-- Exercise directions --
Your answer should be the full set of entries, given again without alteration.

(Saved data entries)
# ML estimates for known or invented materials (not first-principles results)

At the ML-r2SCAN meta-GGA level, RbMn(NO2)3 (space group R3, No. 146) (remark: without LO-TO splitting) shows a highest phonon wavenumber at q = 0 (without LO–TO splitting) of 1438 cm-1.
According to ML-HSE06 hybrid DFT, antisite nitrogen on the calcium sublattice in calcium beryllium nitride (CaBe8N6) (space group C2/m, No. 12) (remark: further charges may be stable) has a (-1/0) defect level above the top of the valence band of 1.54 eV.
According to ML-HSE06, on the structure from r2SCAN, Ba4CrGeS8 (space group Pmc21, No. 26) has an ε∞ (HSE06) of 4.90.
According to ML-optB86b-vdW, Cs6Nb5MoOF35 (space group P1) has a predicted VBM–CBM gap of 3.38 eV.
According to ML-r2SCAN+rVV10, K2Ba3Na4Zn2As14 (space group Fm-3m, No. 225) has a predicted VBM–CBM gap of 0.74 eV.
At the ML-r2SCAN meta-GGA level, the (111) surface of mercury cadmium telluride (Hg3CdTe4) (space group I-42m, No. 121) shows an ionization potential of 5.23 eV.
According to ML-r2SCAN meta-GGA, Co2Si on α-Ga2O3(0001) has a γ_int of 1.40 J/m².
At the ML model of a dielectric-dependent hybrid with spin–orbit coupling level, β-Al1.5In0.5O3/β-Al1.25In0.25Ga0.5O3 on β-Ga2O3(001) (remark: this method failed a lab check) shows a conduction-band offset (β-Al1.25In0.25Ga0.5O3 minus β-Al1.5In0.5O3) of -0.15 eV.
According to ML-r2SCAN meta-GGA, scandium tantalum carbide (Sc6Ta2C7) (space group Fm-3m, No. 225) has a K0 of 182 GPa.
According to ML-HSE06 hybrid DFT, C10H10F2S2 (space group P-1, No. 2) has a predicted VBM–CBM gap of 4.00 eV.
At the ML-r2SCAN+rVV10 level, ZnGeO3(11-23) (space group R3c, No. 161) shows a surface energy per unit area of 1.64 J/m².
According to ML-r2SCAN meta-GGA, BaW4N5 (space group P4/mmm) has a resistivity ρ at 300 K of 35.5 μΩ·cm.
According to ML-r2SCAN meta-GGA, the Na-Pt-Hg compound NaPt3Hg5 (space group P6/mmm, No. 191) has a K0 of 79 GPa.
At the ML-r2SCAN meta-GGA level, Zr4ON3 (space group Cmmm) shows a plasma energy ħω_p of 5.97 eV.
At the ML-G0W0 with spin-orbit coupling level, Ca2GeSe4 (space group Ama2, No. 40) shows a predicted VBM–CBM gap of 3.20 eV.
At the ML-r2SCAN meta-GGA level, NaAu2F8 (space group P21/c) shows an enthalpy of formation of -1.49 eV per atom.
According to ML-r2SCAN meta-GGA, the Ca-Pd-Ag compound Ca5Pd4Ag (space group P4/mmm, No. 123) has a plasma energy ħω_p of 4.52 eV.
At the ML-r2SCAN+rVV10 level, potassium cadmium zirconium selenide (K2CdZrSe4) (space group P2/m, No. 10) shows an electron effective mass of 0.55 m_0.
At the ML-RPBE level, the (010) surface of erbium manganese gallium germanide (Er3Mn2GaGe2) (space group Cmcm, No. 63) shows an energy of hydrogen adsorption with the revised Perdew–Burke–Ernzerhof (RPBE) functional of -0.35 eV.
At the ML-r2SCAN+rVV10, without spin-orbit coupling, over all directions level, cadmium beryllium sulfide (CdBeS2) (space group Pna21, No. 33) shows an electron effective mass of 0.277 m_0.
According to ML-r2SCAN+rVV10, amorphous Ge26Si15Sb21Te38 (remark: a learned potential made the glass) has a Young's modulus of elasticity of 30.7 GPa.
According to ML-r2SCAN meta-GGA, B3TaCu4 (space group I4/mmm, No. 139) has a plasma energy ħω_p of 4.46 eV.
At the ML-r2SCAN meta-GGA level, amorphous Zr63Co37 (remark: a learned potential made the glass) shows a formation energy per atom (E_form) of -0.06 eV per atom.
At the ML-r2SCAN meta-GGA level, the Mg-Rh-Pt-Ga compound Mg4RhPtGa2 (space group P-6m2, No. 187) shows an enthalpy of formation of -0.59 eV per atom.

-- The answer --
# ML estimates for known or invented materials (not first-principles results)

At the ML-r2SCAN meta-GGA level, RbMn(NO2)3 (space group R3, No. 146) (remark: without LO-TO splitting) shows a highest phonon wavenumber at q = 0 (without LO–TO splitting) of 1438 cm-1.
According to ML-HSE06 hybrid DFT, antisite nitrogen on the calcium sublattice in calcium beryllium nitride (CaBe8N6) (space group C2/m, No. 12) (remark: further charges may be stable) has a (-1/0) defect level above the top of the valence band of 1.54 eV.
According to ML-HSE06, on the structure from r2SCAN, Ba4CrGeS8 (space group Pmc21, No. 26) has an ε∞ (HSE06) of 4.90.
According to ML-optB86b-vdW, Cs6Nb5MoOF35 (space group P1) has a predicted VBM–CBM gap of 3.38 eV.
According to ML-r2SCAN+rVV10, K2Ba3Na4Zn2As14 (space group Fm-3m, No. 225) has a predicted VBM–CBM gap of 0.74 eV.
At the ML-r2SCAN meta-GGA level, the (111) surface of mercury cadmium telluride (Hg3CdTe4) (space group I-42m, No. 121) shows an ionization potential of 5.23 eV.
According to ML-r2SCAN meta-GGA, Co2Si on α-Ga2O3(0001) has a γ_int of 1.40 J/m².
At the ML model of a dielectric-dependent hybrid with spin–orbit coupling level, β-Al1.5In0.5O3/β-Al1.25In0.25Ga0.5O3 on β-Ga2O3(001) (remark: this method failed a lab check) shows a conduction-band offset (β-Al1.25In0.25Ga0.5O3 minus β-Al1.5In0.5O3) of -0.15 eV.
According to ML-r2SCAN meta-GGA, scandium tantalum carbide (Sc6Ta2C7) (space group Fm-3m, No. 225) has a K0 of 182 GPa.
According to ML-HSE06 hybrid DFT, C10H10F2S2 (space group P-1, No. 2) has a predicted VBM–CBM gap of 4.00 eV.
At the ML-r2SCAN+rVV10 level, ZnGeO3(11-23) (space group R3c, No. 161) shows a surface energy per unit area of 1.64 J/m².
According to ML-r2SCAN meta-GGA, BaW4N5 (space group P4/mmm) has a resistivity ρ at 300 K of 35.5 μΩ·cm.
According to ML-r2SCAN meta-GGA, the Na-Pt-Hg compound NaPt3Hg5 (space group P6/mmm, No. 191) has a K0 of 79 GPa.
At the ML-r2SCAN meta-GGA level, Zr4ON3 (space group Cmmm) shows a plasma energy ħω_p of 5.97 eV.
At the ML-G0W0 with spin-orbit coupling level, Ca2GeSe4 (space group Ama2, No. 40) shows a predicted VBM–CBM gap of 3.20 eV.
At the ML-r2SCAN meta-GGA level, NaAu2F8 (space group P21/c) shows an enthalpy of formation of -1.49 eV per atom.
According to ML-r2SCAN meta-GGA, the Ca-Pd-Ag compound Ca5Pd4Ag (space group P4/mmm, No. 123) has a plasma energy ħω_p of 4.52 eV.
At the ML-r2SCAN+rVV10 level, potassium cadmium zirconium selenide (K2CdZrSe4) (space group P2/m, No. 10) shows an electron effective mass of 0.55 m_0.
At the ML-RPBE level, the (010) surface of erbium manganese gallium germanide (Er3Mn2GaGe2) (space group Cmcm, No. 63) shows an energy of hydrogen adsorption with the revised Perdew–Burke–Ernzerhof (RPBE) functional of -0.35 eV.
At the ML-r2SCAN+rVV10, without spin-orbit coupling, over all directions level, cadmium beryllium sulfide (CdBeS2) (space group Pna21, No. 33) shows an electron effective mass of 0.277 m_0.
According to ML-r2SCAN+rVV10, amorphous Ge26Si15Sb21Te38 (remark: a learned potential made the glass) has a Young's modulus of elasticity of 30.7 GPa.
According to ML-r2SCAN meta-GGA, B3TaCu4 (space group I4/mmm, No. 139) has a plasma energy ħω_p of 4.46 eV.
At the ML-r2SCAN meta-GGA level, amorphous Zr63Co37 (remark: a learned potential made the glass) shows a formation energy per atom (E_form) of -0.06 eV per atom.
At the ML-r2SCAN meta-GGA level, the Mg-Rh-Pt-Ga compound Mg4RhPtGa2 (space group P-6m2, No. 187) shows an enthalpy of formation of -0.59 eV per atom.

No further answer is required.